§ Problem requirements:
Below are entries; output exactly the lines from the one with "-0.96 393 290" to the one with "-0.79 276 240", both included, and nothing else.

BEGIN Dataset records

Estimates from a network trained on simulations for known or invented materials (not first-principles results):

ML-r²SCAN predicts that Co0.55Fe0.38Ba0.07 glass (remark: a learned potential made the glass; the modulus is about 15% above a fully relaxed glass's) has an elastic modulus (E) of 103 GPa.
ML-r²SCAN gives a neutral B vacancy in La2B2WO9 in Pmm2 (B-rich) an E_f of 8.79 eV.
ML-r2SCAN+rVV10 predicts that Fm-3m Rh(111) on Fm-3m BaO(100), fit 2 (remark: this method failed a lab check) has a W_sep of 1.03 J/m2.
ML-DD-RSH-CAM gives P vacancy in MgGeP2 in I-42d (remark: further charges may be stable) a trap level E_t − E_v (+1/0) of 0.83 eV.
ML-r2SCAN+U+rVV10 predicts that NiSiO4 in P-3m1, No. 164 has a predicted band gap E_g of 1.32 eV.
ML-r2SCAN+rVV10 with HSE06 band edges gives Au(111) [Fm-3m] on an AlN(0001)A [P63mc] substrate, fit 2 (remark: this method failed a lab check) an electron barrier height of 3.00 eV.
ML-r2SCAN+rVV10 gives Pr2B4Se8IBr in P1, No. 1 a compression modulus of 33.4 GPa.
ML-r²SCAN predicts that FeScZr3Ba2O8 in Fm-3m, No. 225 has a compression modulus of 163 GPa.
ML-HSE gives Si28H28Cl2Cd2N4O10 in P-1, No. 2 a predicted band gap E_g of 2.72 eV.
ML-HSE06 with spin–orbit coupling predicts that GaAs/In0.3125Ga0.6875As0.9375P0.0625 on GaAs(001) (remark: this method failed a lab check) has a valence band offset of GaAs with respect to In0.3125Ga0.6875As0.9375P0.0625 of -0.10 eV.
ML-r2SCAN with HSE06 band edges predicts that Fe3Pt on ZnO(0001) (remark: this method failed a lab check) has an electron barrier height of 0.11 eV.
ML-r²SCAN gives PrLi3S3(11-23) surface in R-3, No. 148 (from the bulk band edges) (remark: 4f levels left out) a VBM depth below vacuum of 5.37 eV.
ML-r2SCAN+rVV10 with HSE06 band edges gives Ti(10-10) [P63/mmc] on a LiCoO2(10-14) [R-3m] substrate (remark: this method failed a lab check) an electron barrier height of 1.40 eV.
ML-r²SCAN predicts that Pt3Pd5Ca4Sr6 in Pnma, No. 62 has a compression modulus of 46.0 GPa.
ML-r²SCAN gives amorphous Ta0.65Hf0.23Zn0.06Nb0.06O2.29 (remark: a learned potential made the glass) a static dielectric constant of 18.6.
ML-r²SCAN gives SnZn3V4Sb6O24 in P-1, No. 2 a high-frequency relative permittivity of 4.67.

Estimates, from a fitted model

# ML-estimated band gap [electron volts]; ML-estimated formation enthalpy [eV/atom]; ML-estimated Knoop hardness [HV]; ML-estimated Debye temperature [K]
N$_{0.15}$C$_{0.85}$: 2.74 0.16 3162 790
La$_{3}$BiWO$_{6.75}$S$_{2.25}$: 2.11 -2.68 414 300
KCu$_{0.4}$Ag$_{0.6}$SnSe$_{3}$: 1.43 -0.67 130 170
Be$_{2}$Si$_{0.2}$Ge$_{0.8}$O$_{4}$: 6.73 -2.75 1361 770
BiKRb2Br6 [No. 225]: 2.63 -1.48 47.5 130
Al0.5Ga1.5GeSe: 1.54 -0.47 424 310
Cs$_{3}$Ce$_{0.7}$La$_{0.3}$P$_{2}$S$_{8}$: 2.68 -1.38 158 180
InSbSe$_{5}$Sr$_{2}$ [No. 36]: 1.90 -1.26 205 200
KF$_{0.64}$Br$_{0.36}$: 7.93 -2.62 18.1 260
AsCa$_{2}$SbZn: 0.91 -0.96 393 290
Hg$_{3}$K$_{2}$O$_{4}$: 2.50 -0.90 174 170
Ho6Ag8Te2O19: 2.80 -2.10 540 310
Li7Ga3O8: 5.46 -2.25 530 600
Bi$_{13}$Cs$_{9}$S$_{24}$: 1.31 -0.72 81 160
Tb$_{0.6}$Yb$_{1.4}$MnCrO$_{6}$: 1.60 -3.03 1436 460
Ba2Ga4SiO10: 4.87 -2.73 847 420
LaSc(FeO3)2: 2.01 -2.83 856 510
NdPSZn: 1.64 -1.46 461 330
Ba$_{0.1}$Pb$_{1.9}$AuI$_{7}$: 1.38 -0.45 63 98
Ag1.94Rb0.06VO3F: 2.50 -1.57 234 210
Ba$_{2.92}$Sr$_{0.08}$YB$_{3}$O$_{9}$: 5.98 -3.25 587 380
Mn$_{0.7}$Zn$_{0.3}$Ga$_{2}$Se$_{4}$: 2.47 -0.79 276 240
Ag$_{2}$Na$_{2}$S$_{5}$SnZn: 2.16 -0.74 158 220
Ca$_{6}$S$_{8}$Ti [No. 225]: 2.22 -2.20 355 390
Eu$_{8}$S$_{15}$Sn$_{4}$: 1.66 -1.67 218 230
NaIn$_{0.8}$Fe$_{0.2}$O$_{2}$: 2.72 -1.86 420 440
Cl$_{2}$CoN$_{2}$Sr$_{2}$: 1.80 -1.49 284 270
Ag$_{2}$CoGeS$_{4}$: 1.93 -0.40 272 240
BeGeNa$_{2}$S$_{4}$: 3.62 -1.06 253 320
CeErTe$_{3}$: 0.67 -1.61 188 190
CaFeOTe: 1.63 -1.67 296 270
AgBaLaTe$_{3}$: 1.66 -1.48 152 170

At the ML-r²SCAN level, Al3ZnCuPd in C2/m, no. 12 shows a shear modulus of 56 GPa.

At the ML-r²SCAN level, Fe7In in Fm-3m, no. 225 shows an E_form of 0.11 eV atom⁻¹.

At the ML-r²SCAN level, Ba2SiGeB4O12 in P-1, no. 2 shows an E_form of -2.77 eV atom⁻¹.

At the ML-r2SCAN+rVV10 level, I4/mmm Sr2TiO4 (001) with a P4_2/mnm MgSb2O6 (001) overlayer (remark: this method failed a lab check) shows a work per unit area to separate the interface into two free surfaces of 1.75 J/m².

According to ML-r2SCAN with hybrid band edges, a film of a-Ge0.6Ta0.4O2.2 on GaN (remark: a learned potential made the glass; this method failed a lab check) has a CBO (Ge0.6Ta0.4O2.2 relative to GaN) of 1.47 eV.

At the ML-r2SCAN+rVV10 with HSE06 band edges level, 1L PtS2/Nb (110) (remark: this method failed a lab check) shows an n-SBH of 1.89 eV.

According to ML-r²SCAN, lithium metasilicate (0 1 0) in P2_12_12_1, no. 19 has an E_vac − E_VBM of 6.15 eV.

At the ML-r2SCAN+rVV10 level, WFe4Ru (2 1 0) in F-43m, no. 216 shows a workfunction of 4.45 eV.

At the ML-r2SCAN+U+rVV10 level, the (100) surface of TlAlO3 in P21/m shows an E_vac − E_VBM of 6.96 eV.

At the ML-HSE06 with spin–orbit coupling level, the InAlAs (In content 50%)–InAs heterointerface grown on InP(110) (remark: this method failed a lab check) shows a conduction band step from In0.5Al0.5As to InAs of -0.61 eV.

According to ML-r²SCAN, amorphous Hf0.45Al0.33Si0.22O1.83 (remark: a learned potential made the glass) has a static relative permittivity εr of 11.5.

At the ML-r2SCAN+rVV10 level, Pd(001) on RuO2(101) (rutile structure) (remark: this method failed a lab check) shows a reversible work per unit area to separate the interface into two free surfaces of 2.20 J/m².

END Dataset records

§ Response:
AsCa$_{2}$SbZn: 0.91 -0.96 393 290
Hg$_{3}$K$_{2}$O$_{4}$: 2.50 -0.90 174 170
Ho6Ag8Te2O19: 2.80 -2.10 540 310
Li7Ga3O8: 5.46 -2.25 530 600
Bi$_{13}$Cs$_{9}$S$_{24}$: 1.31 -0.72 81 160
Tb$_{0.6}$Yb$_{1.4}$MnCrO$_{6}$: 1.60 -3.03 1436 460
Ba2Ga4SiO10: 4.87 -2.73 847 420
LaSc(FeO3)2: 2.01 -2.83 856 510
NdPSZn: 1.64 -1.46 461 330
Ba$_{0.1}$Pb$_{1.9}$AuI$_{7}$: 1.38 -0.45 63 98
Ag1.94Rb0.06VO3F: 2.50 -1.57 234 210
Ba$_{2.92}$Sr$_{0.08}$YB$_{3}$O$_{9}$: 5.98 -3.25 587 380
Mn$_{0.7}$Zn$_{0.3}$Ga$_{2}$Se$_{4}$: 2.47 -0.79 276 240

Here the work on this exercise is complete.